[About this exercise] Among the records below, find each line containing the word "vacancy" and copy it.

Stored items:
........

## InSbTe [Pnma, No. 62]
ML-DFT (r2SCAN) results
estimated Eg: 0.9 eV

## Mn4AlSi4Se8S [Cc]
ML-hybrid DFT (HSE06) results
estimated Eg: 2.0 eV

## CdCo4H12Mg [Cmmm, No. 65]
ML-DFT (r2SCAN) results
G-modulus: 44 GPa

## Fe2Pd5 [I4/mmm, No. 139], (Fe_Pd + Pd_Fe) defect complex, charge: 0
ML-DFT (r2SCAN) results
swap energy ΔE_swap for two nearby atoms: 0.3 eV

## Cu2KNa3P2 [Pm, No. 6], antisite P on the Na sublattice
ML-hybrid DFT (HSE06) results
remark: further charges may be stable
trap level Et − Ev (+/0): 0.5 eV

## a-SiO2/(Tc,Ti)Ox/a-HfO2 (Tc:Ti = 50:50 in the interlayer)
ML-DFT (r2SCAN) results
remark: a learned potential made the glass; this method failed a lab check; the HfO2 is largely crystalline
ΔVT: -0.22 V

## Fm-3m CaS(100)/P4_2/nmc ZrO2(001)
ML-r2SCAN+rVV10 with HSE06 band edges results
band offset VBM(CaS) − VBM(ZrO2): 2.9 eV

## CsRbBa2Ho2Se6 [P21/c]
ML-hybrid DFT (HSE06) results
remark: 4f levels left out
estimated Eg: 2.6 eV

## CsK2BAs2 [C2/c]
ML-DD-r2SCANH with spin-orbit coupling results
estimated Eg: 2.9 eV

## Ba16O24PbPt7 [Amm2, No. 38]
ML-DFT (r2SCAN) results
orientation-averaged linear expansion coefficient α(300 K): 11 ppm/°C

## Ti0.6Mg0.4O1.16N0.29/SiGe
ML-r2SCAN with hybrid band edges results
remark: a learned potential made the glass; this method failed a lab check
conduction band offset (Ti0.6Mg0.4O1.16N0.29 relative to SiGe): 0.7 eV

## BaMgSi [P4/nmm, No. 129], V_{Ba} migration, path: the easiest
ML-r2SCAN on a learned potential's paths results
activation energy for migration: 0.9 eV

## P63/mmc PdTe(10-10) on F-43m BeSe(110)
ML-r2SCAN+rVV10 results
remark: this method failed a lab check
work of separation per unit area: 0.2 J m-2

## AgAl2LiSe4 [I-4, No. 82]
ML-DFT (r2SCAN) results
G-modulus: 19 GPa

## TiSe2 contact to single-layer SnS2
ML-r2SCAN+rVV10 with HSE06 band edges results
remark: this method failed a lab check
Ec − EF at the interface: 0.5 eV

## AuBa6Cu2 [P2_1/c, No. 14]
ML-DFT (r2SCAN) results
ħω_p: 1.5 eV

## SnY6Zn2 [Immm, No. 71]
ML-DFT (r2SCAN) results
estimated Eg: 0.0 eV

## MnNbZr(001) surface [I4mm, No. 107]
ML-DFT (r2SCAN) results
work function φ: 3.3 eV

## AsSYZn [P3m1, No. 156], H interstitial
an ML model of the study of a defect (r2SCAN, against HSE06's band edges) results
remark: further charges may be stable
defect formation energy at mid-gap under the most favorable growth conditions: 1.5 eV

## amorphous In45Zn42Zr13 oxide
ML-r2SCAN+rVV10 results
remark: a learned potential made the glass
Young's modulus: 105 GPa

## Ta2RuPt [I4/mmm], neutral Pt vacancy, Pt-rich
ML-DFT (r2SCAN) results
formation energy E_f: 3.7 eV

## Nd2O2S (neodymium oxysulfide) [P6_3/mmc, No. 194], (10-10) slab
ML-DFT (r2SCAN) results
remark: 4f levels left out
ionization potential: 5.5 eV

## F16Mn7 [C2/m, No. 12]
ML-r2SCAN+U results
valence-band hole effective mass: 8 m_0

## CaAl2/3C-SiC(001) stack
ML-r2SCAN with HSE06 band edges results
remark: this method failed a lab check
Ec − EF at the interface: 0.4 eV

Values estimated by a neural network for real and hypothetical materials (not first-principles results):

Calculations on Ti2Cu3Al in P6_3/mmc with ML-DFT (r2SCAN) yield a vibrational free energy (200 K) of 20 meV/atom. Calculations on Y3Au3Sb4 in I-43d with ML-DFT (r2SCAN) yield a vibrational free energy (200 K) of -15 meV/atom. Calculations on AlOF in Pnma with ML-r2SCAN+rVV10 yield a vibrational free energy (200 K) of 77 meV/atom. Calculations on Ga2SeTe2 in I4_1md with ML-r2SCAN+rVV10 yield a vibrational free energy (200 K) of -10 meV/atom.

At the ML-r²SCAN level, Sr2AlP8H7O17 in C2/c shows a hole effective mass m$_{h}$* of 7 m0.
According to ML-r²SCAN+U, Ba2FeCrO5 in Imma has a hole effective mass m$_{h}$* of 4 m0.
At the ML-r²SCAN+rVV10 level, Ca3 Hg3 Mg1 Se8 Sr1 in #194 shows a hole effective mass m$_{h}$* of 1.0 m0.
At the ML-r²SCAN level, Cs1 Lu1 Mo2 O8 in #164 shows a hole effective mass m$_{h}$* of 5 m0.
Q: What does ML-r²SCAN give for Sr2Ga10Ag17Sn4 in C2/m?
A: The permittivity at 633 nm (ε1) is -18.9.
Values estimated by a neural network for real and hypothetical materials (not calculations):

MgW on a-HfO$_{2}$
functional: ML-DFT (r2SCAN)
remark: a learned potential made the glass
unrelaxed W$_{sep}$: 2.02 J/m^2

crystalline Ir$_{3}$Tc on a-HfO$_{2}$
functional: ML-DFT (r2SCAN)
remark: a learned potential made the glass
unrelaxed W$_{sep}$: 1.74 J/m^2

largely disordered Zr3Rh on amorphous HfO2 with 4.5 O/nm² between them
functional: ML-DFT (r2SCAN)
remark: a learned potential made the glass
unrelaxed W$_{sep}$: 3.83 J/m^2

crystalline Mo3AlC4 on amorphous HfSiO4
functional: ML-DFT (r2SCAN)
remark: a learned potential made the glass
unrelaxed W$_{sep}$: 1.15 J/m^2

# A fitted model's guesses for known or invented materials

We ran ML-DFT-r2SCAN on O2 Po1 in Ima2, #46 and found that its phonon free energy F_ph(200 K) is 34.1 meV atom⁻¹.

We ran ML-r²SCAN+rVV10 on Fe1 S2 Tb6 in P6̄2m, #189 and found that its phonon free energy F_ph(200 K) is -9.4 meV atom⁻¹.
# Neural-network predictions

## BaAuHf (P-6m2, hexagonal)
ML-r2SCAN meta-GGA results
ΔH_f: -0.3 eV atom⁻¹

## HfIr2Pd (P4/mmm)
ML-r2SCAN meta-GGA results
ΔH_f: -0.8 eV atom⁻¹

HfH₂ contact to c-BN(110) / ML-r²SCAN with HSE06 band edges (remark: this method failed a lab check) / n-type barrier height 3.3 eV
crystalline HfTaC₂ on top of HfO₂, with 2 interfacial O atoms per nm² / ML-DFT (r2SCAN) (remark: a learned potential made the glass; this method failed a lab check) / WF_eff 4.9 eV
Ta₂O₅–HfO₂–B₂O₃ glass (47.2 mol% Ta₂O₅, 37.4 mol% HfO₂, 15.4 mol% B₂O₃) / ML-r²SCAN+rVV10 (remark: a learned potential made the glass) / density 7.1 g/cc
Ag(100)/single-layer MoTe₂ junction / ML-r²SCAN+rVV10 with HSE06 band edges (remark: this method failed a lab check) / n-type barrier height 0.5 eV
amorphous Sr43Al25Si23Ti9 oxide / ML-DFT (r2SCAN) (remark: a learned potential made the glass) / estimated band gap Eg including band-tail states 3.8 eV
SrCu₂Mg (R3̄m, #166) / ML-DFT (r2SCAN) / plasma energy 5.7 eV
Cs₃Ba₂USe₆ (C2/m, #12), migration of the Cs interstitial, ion charge: 1, path: the easiest / ML-HSE06 on a learned potential's paths / diffusion barrier 0.3 eV
La₄Mg₃Zn₁₀Cu (P4/mmm, #123) / ML-DFT (r2SCAN) / E_f -0.2 eV per atom
SrVO₃F (R3, #146), F vacancy defect (Va_F), in the growth that favours it most / ML-r²SCAN with HSE06 band edges (remark: further charges may be stable) / formation energy ΔEf with the Fermi level at the center of the bandgap -0.8 eV
SrAgAu₂ (Cmcm, #63) / ML-DFT (r2SCAN) / plasma energy 4.6 eV
P-6m2 InSe(0001) on P-3m1 CaMg2As2(0001) / ML-r²SCAN+rVV10 with HSE06 band edges / ΔEv (InSe relative to CaMg₂As₂) -1.4 eV
interface of InAs₀.₈₁₂₅Sb₀.₁₈₇₅ with Zn₀.₈₁₂₅Cd₀.₁₈₇₅Te grown on GaSb(001) / ML-HSE06 + SOC (remark: this method failed a lab check) / ΔEv (InAs₀.₈₁₂₅Sb₀.₁₈₇₅ relative to Zn₀.₈₁₂₅Cd₀.₁₈₇₅Te) 0.3 eV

........

[Answer to this exercise]
## Ta2RuPt [I4/mmm], neutral Pt vacancy, Pt-rich
SrVO₃F (R3, #146), F vacancy defect (Va_F), in the growth that favours it most / ML-r²SCAN with HSE06 band edges (remark: further charges may be stable) / formation energy ΔEf with the Fermi level at the center of the bandgap -0.8 eV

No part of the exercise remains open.